Task description: Restate exactly, and only, the lines spanning from the one with "Ba5InSi2 (barium indium" to the end of the records below.

┌─ Input for this task

First-principles data

Zr-Ag-Al compound ZrAgAl, film with its surfaces parallel to the (100) planes, roughly 11 Å in thickness, outermost Ag sites occupied by Cu by HISS => density of states within about 0.2 eV of the Fermi level 0.512 states/eV per atom
Cs2CaCd2S4 (cesium calcium cadmium sulfide) (space group No. 12), (010) surface, 4.2 Å thick layer by DFT-PBEsol => ionization potential 4.40 eV
D03 triiron aluminide by DFT-PBEsol => density of states within about 0.4 eV of the Fermi level 1.044 states/eV per atom, spin polarisation near the Fermi level -20.39 %, largest spin moment on one atom 2.300 μB [measured: ordered moment 2.14 μB (for Fe, Fe I site)]
Zr-Fe-Co compound Zr5Fe4Co (space group No. 123), (110) surface, 8.8 Å thick layer by DFT-r2SCAN (remark: doubtful) => spin polarisation near the Fermi level -31.43 %
Ba-Au-Sn compound BaAuSn (space group No. 194) by rev-vdW-DF2 => calculated band gap 0.00 eV
Co2NiCu3 (space group P3m1), Fe substituting for Cu (site 1 of 6), 16.7% Fe by DFT (LDA) (remark: doubtful: the cells may be in different spin or electronic states, so their differences needn't come from the stated change) => spin polarisation near the Fermi level -45.53 %, net spin moment of the cell 8.884 μB
LiZnCl3 (space group Cmc21), sheet, 1 layer by GLLB-SC => mean electron mass 0.59 electron masses
Ca2Pt2Pd2P3 (calcium platinum palladium phosphide) (space group No. 119) by DFT-HSE06 => density of states within about 0.4 eV of the Fermi level 0.267 states/eV per atom
SnZnTe2 (tin zinc telluride), V(Te)^0 center (next to 3 Zn) in a sheet, supercell size: 36 atoms, reference: pure elements by DFT-r2SCAN => defect formation energy 2.82 eV
kotulskite (palladium monotelluride) (space group No. 194), (10-10) surface, 14.4 Å thick layer by DFT-r2SCAN => surface energy 0.46 J/m²
MnNiS4 (manganese nickel sulfide) (space group No. 12) by DFT (LDA) => density of states within about 0.2 eV of the Fermi level 0.503 states/eV per atom, spin polarisation near the Fermi level -16.59 %, largest spin moment on one atom 2.474 μB
Si7C(100) slab (space group No. 121), 7.8 Å thick layer by DFT-HSE06 => calculated band gap 0.21 eV
Ru4Pt3 (space group I4/mmm) by DFT-HSE06 (remark: doubtful: it includes the strain energy of another functional's geometry) => energy of formation -0.02 eV per atom
ordered In1.5Al0.5O3 (space group No. 187), P(O) center (next to 4 In), 1/18 substitution by DFT-HSE06 (remark: doubtful: it includes the strain energy of another functional's geometry) => substitution energy 5.42 eV
K3B6O10Br (space group No. 160), Na(K) center, 1/6 substitution by DFT-HSE06 => calculated widest gap near the Fermi level 6.541 eV, calculated gap between filled and empty levels 6.541 eV
Mn-Ni-Cu compound MnNi2Cu (space group No. 139) by PET-OMat-S (machine-learned potential) => volume 11.5 Å³ per atom
CsZnI3 (cesium zinc iodide) (space group No. 12), (001) surface, 12.3 Å thick layer by HSEsol => calculated band gap 4.40 eV
Ta3MoS6Se2 (space group No. 44), Sb(S) center (site 2 of 3), 1/12 substitution by r2SCAN+D3(BJ) => lattice constant a 3.317 Å, lattice constant b 24.91 Å, lattice constant c 5.745 Å, mean distance from the doped site to its 3 nearest neighbours 2.867 Å, change in volume per atom 1.158 %
Al6C3N2 (space group No. 166), Re(Al) center (next to 1 N), 1/24 substitution by DFT-r2SCAN (remark: doubtful) => net spin moment of the cell 0.403 μB
Ba5InSi2 (barium indium silicide) (space group No. 140), V(Si)^0 center, 32-atom host supercell by DFT-PBEsol => density of states within about 0.4 eV of the Fermi level 0.888 states/eV per atom
Hf-Cu-Ga compound Hf2CuGa (space group No. 225), (110) surface, 9.2 Å thick layer by DFT (LDA) => calculated band gap 0.00 eV
Sr-Rh-Zn compound SrRh2Zn (space group No. 166) by vdW-DF2 => calculated band gap 0.00 eV
Bi2AsTe(10-10) slab (space group No. 166), 5.2 Å thick layer by r2SCAN+SOC => work function 4.21 eV
Sc8Te (scandium telluride) (space group No. 189), (10-10) surface, 7.2 Å thick layer by vdW-DF2 => density of states within about 0.2 eV of the Fermi level 1.803 states/eV per atom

└─

Result for this exercise:
Ba5InSi2 (barium indium silicide) (space group No. 140), V(Si)^0 center, 32-atom host supercell by DFT-PBEsol => density of states within about 0.4 eV of the Fermi level 0.888 states/eV per atom
Hf-Cu-Ga compound Hf2CuGa (space group No. 225), (110) surface, 9.2 Å thick layer by DFT (LDA) => calculated band gap 0.00 eV
Sr-Rh-Zn compound SrRh2Zn (space group No. 166) by vdW-DF2 => calculated band gap 0.00 eV
Bi2AsTe(10-10) slab (space group No. 166), 5.2 Å thick layer by r2SCAN+SOC => work function 4.21 eV
Sc8Te (scandium telluride) (space group No. 189), (10-10) surface, 7.2 Å thick layer by vdW-DF2 => density of states within about 0.2 eV of the Fermi level 1.803 states/eV per atom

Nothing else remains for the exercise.